# [WORK TO COMPLETE]
Word for word, restate the lines from the start of the data down to the line with "transition-state energy relative", both included.

──────── MATERIAL PROVIDED

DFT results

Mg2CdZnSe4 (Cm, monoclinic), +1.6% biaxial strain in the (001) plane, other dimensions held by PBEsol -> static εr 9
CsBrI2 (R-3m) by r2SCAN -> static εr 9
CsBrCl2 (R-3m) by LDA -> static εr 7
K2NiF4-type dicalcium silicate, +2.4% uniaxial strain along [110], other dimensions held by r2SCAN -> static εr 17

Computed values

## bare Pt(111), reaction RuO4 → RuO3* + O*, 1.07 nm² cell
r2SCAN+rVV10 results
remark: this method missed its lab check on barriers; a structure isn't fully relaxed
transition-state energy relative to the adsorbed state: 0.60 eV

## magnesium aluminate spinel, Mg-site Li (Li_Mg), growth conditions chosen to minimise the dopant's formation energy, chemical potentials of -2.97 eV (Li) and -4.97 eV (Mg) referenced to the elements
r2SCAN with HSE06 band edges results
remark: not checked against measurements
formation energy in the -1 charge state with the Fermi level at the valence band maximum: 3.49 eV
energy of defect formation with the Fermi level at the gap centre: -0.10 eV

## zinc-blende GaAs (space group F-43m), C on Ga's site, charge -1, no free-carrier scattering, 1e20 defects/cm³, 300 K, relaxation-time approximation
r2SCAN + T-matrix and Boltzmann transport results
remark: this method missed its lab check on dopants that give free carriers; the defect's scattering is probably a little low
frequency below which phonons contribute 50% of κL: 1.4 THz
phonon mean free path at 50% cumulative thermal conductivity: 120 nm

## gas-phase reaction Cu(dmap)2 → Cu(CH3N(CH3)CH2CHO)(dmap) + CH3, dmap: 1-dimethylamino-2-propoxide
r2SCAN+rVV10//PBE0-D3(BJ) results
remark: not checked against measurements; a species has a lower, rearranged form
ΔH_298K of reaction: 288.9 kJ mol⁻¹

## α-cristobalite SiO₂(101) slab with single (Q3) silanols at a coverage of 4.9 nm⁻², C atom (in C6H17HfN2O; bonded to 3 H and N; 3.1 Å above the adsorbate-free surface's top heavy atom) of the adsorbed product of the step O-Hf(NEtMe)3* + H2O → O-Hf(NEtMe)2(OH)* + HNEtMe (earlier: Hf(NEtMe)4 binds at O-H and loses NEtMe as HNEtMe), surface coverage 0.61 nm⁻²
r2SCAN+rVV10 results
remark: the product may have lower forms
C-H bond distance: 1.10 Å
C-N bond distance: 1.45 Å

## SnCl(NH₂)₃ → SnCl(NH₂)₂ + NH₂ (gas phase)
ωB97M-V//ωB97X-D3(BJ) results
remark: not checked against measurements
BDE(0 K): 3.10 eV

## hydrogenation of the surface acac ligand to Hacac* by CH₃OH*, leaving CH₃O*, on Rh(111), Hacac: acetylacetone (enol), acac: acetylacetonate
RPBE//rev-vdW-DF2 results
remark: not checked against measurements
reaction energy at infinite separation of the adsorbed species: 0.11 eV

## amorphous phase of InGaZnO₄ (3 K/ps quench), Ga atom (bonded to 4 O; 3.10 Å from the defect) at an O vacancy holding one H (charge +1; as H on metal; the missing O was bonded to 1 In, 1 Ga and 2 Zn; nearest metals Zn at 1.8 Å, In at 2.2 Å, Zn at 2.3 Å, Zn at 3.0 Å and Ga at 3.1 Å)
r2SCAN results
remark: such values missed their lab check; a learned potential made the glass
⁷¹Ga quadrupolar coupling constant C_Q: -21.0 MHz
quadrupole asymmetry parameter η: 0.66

────────────────

# [EXPECTED ANSWER]
DFT results

Mg2CdZnSe4 (Cm, monoclinic), +1.6% biaxial strain in the (001) plane, other dimensions held by PBEsol -> static εr 9
CsBrI2 (R-3m) by r2SCAN -> static εr 9
CsBrCl2 (R-3m) by LDA -> static εr 7
K2NiF4-type dicalcium silicate, +2.4% uniaxial strain along [110], other dimensions held by r2SCAN -> static εr 17

Computed values

## bare Pt(111), reaction RuO4 → RuO3* + O*, 1.07 nm² cell
r2SCAN+rVV10 results
remark: this method missed its lab check on barriers; a structure isn't fully relaxed
transition-state energy relative to the adsorbed state: 0.60 eV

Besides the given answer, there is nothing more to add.